__HOW TO COMPLETE THIS TASK__
Repeat, exactly and alone, every line from the line that contains "Si 2.419 6.412 14.919" to the end of the entries.

[Stored data entries]
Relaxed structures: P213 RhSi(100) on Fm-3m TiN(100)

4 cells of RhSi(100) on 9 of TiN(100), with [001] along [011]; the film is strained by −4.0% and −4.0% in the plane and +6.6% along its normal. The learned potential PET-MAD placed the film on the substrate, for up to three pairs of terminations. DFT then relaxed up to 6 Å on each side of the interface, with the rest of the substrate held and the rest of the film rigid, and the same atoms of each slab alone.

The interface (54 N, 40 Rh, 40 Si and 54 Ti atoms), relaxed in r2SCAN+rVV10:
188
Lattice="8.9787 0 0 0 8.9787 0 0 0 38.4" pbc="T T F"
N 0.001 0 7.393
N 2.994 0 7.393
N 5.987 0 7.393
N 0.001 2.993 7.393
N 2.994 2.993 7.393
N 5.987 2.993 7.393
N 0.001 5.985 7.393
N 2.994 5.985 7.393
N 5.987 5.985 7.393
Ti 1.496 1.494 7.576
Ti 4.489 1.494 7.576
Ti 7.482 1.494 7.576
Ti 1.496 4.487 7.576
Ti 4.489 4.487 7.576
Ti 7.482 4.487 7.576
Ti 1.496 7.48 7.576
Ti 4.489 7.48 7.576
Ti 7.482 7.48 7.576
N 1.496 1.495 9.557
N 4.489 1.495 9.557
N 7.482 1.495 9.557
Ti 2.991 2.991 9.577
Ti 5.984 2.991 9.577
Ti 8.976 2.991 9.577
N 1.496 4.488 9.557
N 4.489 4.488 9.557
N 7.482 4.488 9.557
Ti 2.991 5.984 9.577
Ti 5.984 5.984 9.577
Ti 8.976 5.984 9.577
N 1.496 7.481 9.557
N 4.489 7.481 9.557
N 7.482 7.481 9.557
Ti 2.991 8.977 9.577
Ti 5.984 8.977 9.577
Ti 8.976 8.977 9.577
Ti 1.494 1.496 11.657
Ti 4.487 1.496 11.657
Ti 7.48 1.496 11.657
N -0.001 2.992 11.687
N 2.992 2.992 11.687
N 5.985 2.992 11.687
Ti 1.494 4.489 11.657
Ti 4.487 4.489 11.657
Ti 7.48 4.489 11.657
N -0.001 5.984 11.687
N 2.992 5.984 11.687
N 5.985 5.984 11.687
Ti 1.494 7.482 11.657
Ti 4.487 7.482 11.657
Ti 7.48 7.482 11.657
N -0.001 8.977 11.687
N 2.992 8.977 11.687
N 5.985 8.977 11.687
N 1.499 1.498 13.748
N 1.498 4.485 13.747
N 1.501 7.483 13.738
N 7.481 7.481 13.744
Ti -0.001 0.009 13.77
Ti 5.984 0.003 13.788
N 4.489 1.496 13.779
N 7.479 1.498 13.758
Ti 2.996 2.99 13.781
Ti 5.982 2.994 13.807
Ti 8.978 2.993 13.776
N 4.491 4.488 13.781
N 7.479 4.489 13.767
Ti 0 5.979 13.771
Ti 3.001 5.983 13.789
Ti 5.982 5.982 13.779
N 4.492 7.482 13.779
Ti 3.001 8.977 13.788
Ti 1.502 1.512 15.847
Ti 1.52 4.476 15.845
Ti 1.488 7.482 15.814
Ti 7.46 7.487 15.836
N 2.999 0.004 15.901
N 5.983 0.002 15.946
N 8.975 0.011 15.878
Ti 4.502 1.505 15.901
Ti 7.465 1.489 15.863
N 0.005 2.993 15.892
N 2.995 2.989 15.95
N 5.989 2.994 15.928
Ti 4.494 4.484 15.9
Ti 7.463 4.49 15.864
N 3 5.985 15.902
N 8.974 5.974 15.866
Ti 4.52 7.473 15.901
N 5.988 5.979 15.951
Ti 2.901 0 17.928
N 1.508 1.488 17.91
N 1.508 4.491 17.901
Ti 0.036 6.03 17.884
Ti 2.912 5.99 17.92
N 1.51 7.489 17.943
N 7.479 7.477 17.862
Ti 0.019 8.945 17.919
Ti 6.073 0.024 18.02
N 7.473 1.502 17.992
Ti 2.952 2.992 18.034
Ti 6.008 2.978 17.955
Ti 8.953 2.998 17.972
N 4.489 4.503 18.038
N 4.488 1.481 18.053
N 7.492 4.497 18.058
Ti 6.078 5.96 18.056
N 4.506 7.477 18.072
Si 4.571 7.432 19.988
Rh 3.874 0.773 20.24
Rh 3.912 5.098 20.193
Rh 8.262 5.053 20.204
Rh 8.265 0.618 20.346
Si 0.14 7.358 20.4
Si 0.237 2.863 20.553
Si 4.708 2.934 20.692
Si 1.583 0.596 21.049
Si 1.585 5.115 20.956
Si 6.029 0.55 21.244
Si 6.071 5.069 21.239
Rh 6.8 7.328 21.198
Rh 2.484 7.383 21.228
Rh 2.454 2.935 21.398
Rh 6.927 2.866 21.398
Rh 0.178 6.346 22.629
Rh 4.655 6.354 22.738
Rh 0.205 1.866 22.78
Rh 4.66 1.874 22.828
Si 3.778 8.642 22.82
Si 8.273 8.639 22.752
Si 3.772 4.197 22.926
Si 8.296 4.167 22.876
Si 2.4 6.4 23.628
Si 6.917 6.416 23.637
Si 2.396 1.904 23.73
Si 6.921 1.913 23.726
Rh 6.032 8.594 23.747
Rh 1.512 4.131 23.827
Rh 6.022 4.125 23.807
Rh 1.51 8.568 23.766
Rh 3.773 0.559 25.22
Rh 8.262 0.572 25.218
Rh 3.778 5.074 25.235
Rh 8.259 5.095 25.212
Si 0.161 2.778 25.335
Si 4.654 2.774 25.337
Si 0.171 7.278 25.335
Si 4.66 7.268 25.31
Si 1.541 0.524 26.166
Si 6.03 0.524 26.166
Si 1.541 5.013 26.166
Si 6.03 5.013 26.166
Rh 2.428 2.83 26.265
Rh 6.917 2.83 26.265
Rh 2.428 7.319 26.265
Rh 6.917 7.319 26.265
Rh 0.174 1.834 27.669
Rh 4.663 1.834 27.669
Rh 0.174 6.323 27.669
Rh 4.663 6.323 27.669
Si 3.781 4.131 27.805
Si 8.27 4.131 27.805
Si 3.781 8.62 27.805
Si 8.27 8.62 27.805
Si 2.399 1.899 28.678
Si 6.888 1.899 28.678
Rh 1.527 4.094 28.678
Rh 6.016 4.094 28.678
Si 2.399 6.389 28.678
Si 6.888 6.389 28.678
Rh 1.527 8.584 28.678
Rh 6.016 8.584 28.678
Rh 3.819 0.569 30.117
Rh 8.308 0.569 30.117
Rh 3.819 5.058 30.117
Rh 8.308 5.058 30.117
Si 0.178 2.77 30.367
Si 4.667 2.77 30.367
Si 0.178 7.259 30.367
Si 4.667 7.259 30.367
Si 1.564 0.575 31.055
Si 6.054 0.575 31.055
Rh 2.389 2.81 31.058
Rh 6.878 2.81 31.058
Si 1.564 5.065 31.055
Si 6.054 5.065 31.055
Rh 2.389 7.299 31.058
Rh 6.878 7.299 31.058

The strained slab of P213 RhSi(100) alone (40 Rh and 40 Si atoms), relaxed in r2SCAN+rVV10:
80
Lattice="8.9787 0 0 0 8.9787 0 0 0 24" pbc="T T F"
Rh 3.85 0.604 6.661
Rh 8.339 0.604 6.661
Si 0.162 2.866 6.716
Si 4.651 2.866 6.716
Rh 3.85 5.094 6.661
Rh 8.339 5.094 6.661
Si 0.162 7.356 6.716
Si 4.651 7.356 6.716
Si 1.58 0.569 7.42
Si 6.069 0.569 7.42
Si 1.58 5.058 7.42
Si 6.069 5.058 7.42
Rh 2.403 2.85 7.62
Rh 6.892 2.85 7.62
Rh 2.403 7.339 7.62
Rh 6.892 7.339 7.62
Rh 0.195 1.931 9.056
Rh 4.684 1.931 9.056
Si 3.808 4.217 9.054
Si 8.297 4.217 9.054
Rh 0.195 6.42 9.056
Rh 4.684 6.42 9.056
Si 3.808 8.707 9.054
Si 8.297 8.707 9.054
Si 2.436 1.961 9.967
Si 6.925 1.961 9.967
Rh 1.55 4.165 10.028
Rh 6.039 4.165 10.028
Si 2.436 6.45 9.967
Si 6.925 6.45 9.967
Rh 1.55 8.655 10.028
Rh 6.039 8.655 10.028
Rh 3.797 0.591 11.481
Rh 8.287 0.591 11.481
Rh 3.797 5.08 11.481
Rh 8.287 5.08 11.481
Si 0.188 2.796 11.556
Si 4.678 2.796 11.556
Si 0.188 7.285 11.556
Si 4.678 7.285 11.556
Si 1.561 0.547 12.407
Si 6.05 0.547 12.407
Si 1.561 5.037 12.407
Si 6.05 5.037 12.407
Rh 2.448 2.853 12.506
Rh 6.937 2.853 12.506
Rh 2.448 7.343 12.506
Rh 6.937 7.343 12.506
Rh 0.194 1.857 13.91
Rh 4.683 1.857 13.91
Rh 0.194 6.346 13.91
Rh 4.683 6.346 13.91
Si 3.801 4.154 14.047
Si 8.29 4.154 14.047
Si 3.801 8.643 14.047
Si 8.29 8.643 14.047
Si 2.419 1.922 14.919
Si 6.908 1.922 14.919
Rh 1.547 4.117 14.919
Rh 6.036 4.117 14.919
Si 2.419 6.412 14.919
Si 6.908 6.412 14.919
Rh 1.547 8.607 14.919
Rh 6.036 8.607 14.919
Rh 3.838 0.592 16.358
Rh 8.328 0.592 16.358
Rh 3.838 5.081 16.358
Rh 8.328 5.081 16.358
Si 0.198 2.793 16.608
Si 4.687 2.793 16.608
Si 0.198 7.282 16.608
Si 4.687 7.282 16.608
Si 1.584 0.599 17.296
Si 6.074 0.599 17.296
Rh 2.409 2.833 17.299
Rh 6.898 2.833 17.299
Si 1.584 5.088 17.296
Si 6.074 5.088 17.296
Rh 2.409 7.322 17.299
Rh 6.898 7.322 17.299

__TASK SOLUTION__
Si 2.419 6.412 14.919
Si 6.908 6.412 14.919
Rh 1.547 8.607 14.919
Rh 6.036 8.607 14.919
Rh 3.838 0.592 16.358
Rh 8.328 0.592 16.358
Rh 3.838 5.081 16.358
Rh 8.328 5.081 16.358
Si 0.198 2.793 16.608
Si 4.687 2.793 16.608
Si 0.198 7.282 16.608
Si 4.687 7.282 16.608
Si 1.584 0.599 17.296
Si 6.074 0.599 17.296
Rh 2.409 2.833 17.299
Rh 6.898 2.833 17.299
Si 1.584 5.088 17.296
Si 6.074 5.088 17.296
Rh 2.409 7.322 17.299
Rh 6.898 7.322 17.299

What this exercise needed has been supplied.